*Task to complete*: Every line with the word "adiabatic" in it should be extracted from the data that follows.

*Data listing*:
★ ★ ★ ★ ★ ★ ★

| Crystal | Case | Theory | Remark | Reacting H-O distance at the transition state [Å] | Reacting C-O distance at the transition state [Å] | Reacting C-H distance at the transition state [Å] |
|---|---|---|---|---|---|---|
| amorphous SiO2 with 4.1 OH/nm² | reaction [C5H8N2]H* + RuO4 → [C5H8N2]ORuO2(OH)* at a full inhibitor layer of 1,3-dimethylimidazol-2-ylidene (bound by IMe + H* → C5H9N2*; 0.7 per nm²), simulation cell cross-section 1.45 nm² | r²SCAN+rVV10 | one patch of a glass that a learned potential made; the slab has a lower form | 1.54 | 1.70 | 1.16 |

★ ★ ★ ★ ★ ★ ★

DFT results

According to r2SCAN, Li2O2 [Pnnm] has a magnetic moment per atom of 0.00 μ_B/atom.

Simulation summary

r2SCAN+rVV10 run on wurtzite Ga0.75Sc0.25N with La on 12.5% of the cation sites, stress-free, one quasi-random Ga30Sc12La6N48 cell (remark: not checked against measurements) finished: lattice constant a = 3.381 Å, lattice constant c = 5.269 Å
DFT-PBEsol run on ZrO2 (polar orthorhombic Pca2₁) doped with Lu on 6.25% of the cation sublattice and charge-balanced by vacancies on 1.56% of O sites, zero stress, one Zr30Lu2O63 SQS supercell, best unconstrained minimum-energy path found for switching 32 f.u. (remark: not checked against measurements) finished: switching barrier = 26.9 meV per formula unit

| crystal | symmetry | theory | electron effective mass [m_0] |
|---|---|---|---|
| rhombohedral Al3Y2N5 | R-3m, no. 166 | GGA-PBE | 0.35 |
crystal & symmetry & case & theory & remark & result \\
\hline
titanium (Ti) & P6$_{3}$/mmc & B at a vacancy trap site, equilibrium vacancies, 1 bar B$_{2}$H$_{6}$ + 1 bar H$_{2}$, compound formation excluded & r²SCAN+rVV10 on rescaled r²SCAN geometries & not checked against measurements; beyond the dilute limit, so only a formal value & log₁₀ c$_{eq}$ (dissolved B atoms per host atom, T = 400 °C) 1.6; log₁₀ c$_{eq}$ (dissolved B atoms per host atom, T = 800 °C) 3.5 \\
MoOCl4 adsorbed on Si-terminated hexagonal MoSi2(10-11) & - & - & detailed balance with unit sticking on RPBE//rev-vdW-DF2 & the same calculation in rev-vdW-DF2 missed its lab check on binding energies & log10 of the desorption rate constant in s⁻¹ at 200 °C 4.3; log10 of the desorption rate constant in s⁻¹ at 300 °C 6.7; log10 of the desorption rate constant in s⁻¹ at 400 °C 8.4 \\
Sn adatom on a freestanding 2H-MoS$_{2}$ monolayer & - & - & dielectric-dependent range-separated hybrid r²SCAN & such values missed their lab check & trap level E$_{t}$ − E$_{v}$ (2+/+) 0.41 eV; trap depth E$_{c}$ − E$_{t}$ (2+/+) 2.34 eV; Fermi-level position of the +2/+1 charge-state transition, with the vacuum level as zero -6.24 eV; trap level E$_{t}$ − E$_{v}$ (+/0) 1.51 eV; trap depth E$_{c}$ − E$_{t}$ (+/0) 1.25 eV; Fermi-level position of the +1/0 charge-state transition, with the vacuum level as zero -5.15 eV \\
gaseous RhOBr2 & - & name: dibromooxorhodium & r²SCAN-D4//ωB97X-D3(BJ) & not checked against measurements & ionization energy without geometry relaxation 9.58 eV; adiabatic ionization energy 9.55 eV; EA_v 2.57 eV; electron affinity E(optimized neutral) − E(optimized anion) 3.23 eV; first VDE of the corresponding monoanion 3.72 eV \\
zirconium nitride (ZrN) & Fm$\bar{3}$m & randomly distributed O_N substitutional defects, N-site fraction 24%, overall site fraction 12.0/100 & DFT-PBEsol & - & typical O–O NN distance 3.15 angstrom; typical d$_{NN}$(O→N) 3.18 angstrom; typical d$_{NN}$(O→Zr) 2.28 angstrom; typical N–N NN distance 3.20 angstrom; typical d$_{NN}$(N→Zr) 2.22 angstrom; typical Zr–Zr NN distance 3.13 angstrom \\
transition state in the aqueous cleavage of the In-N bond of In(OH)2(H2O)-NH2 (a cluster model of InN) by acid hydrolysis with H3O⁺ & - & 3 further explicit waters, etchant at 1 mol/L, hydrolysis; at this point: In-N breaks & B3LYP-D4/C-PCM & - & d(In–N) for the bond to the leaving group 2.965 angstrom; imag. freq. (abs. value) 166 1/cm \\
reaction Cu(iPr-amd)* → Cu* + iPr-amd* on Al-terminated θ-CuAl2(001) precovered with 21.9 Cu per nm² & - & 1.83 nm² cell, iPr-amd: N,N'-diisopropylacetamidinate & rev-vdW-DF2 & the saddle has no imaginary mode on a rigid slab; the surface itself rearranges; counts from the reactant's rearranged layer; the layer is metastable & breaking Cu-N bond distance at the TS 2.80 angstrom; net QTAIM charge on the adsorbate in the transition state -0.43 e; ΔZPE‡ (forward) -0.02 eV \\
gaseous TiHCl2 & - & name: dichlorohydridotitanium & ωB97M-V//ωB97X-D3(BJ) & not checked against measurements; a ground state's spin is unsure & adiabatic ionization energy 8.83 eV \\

★ ★ ★ ★ ★ ★ ★

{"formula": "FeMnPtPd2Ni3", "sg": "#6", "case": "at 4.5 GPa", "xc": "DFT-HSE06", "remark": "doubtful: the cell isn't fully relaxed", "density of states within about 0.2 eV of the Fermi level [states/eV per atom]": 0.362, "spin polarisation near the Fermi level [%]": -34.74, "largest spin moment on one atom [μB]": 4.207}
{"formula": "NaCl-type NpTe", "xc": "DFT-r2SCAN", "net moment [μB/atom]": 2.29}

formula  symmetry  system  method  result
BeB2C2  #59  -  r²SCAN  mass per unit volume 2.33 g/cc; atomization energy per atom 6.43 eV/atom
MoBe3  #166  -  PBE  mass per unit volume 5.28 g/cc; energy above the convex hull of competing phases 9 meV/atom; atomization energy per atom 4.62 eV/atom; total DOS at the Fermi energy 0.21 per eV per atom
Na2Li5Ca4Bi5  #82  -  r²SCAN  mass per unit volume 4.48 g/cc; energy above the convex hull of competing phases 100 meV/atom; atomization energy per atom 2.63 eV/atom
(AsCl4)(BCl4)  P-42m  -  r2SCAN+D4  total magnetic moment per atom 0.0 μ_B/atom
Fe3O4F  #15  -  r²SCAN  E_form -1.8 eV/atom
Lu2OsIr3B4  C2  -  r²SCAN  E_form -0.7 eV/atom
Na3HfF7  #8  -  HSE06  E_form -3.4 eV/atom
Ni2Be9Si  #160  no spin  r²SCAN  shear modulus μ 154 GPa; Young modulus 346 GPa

★ ★ ★ ★ ★ ★ ★

*Answer area*:
gaseous RhOBr2 & - & name: dibromooxorhodium & r²SCAN-D4//ωB97X-D3(BJ) & not checked against measurements & ionization energy without geometry relaxation 9.58 eV; adiabatic ionization energy 9.55 eV; EA_v 2.57 eV; electron affinity E(optimized neutral) − E(optimized anion) 3.23 eV; first VDE of the corresponding monoanion 3.72 eV \\
gaseous TiHCl2 & - & name: dichlorohydridotitanium & ωB97M-V//ωB97X-D3(BJ) & not checked against measurements; a ground state's spin is unsure & adiabatic ionization energy 8.83 eV \\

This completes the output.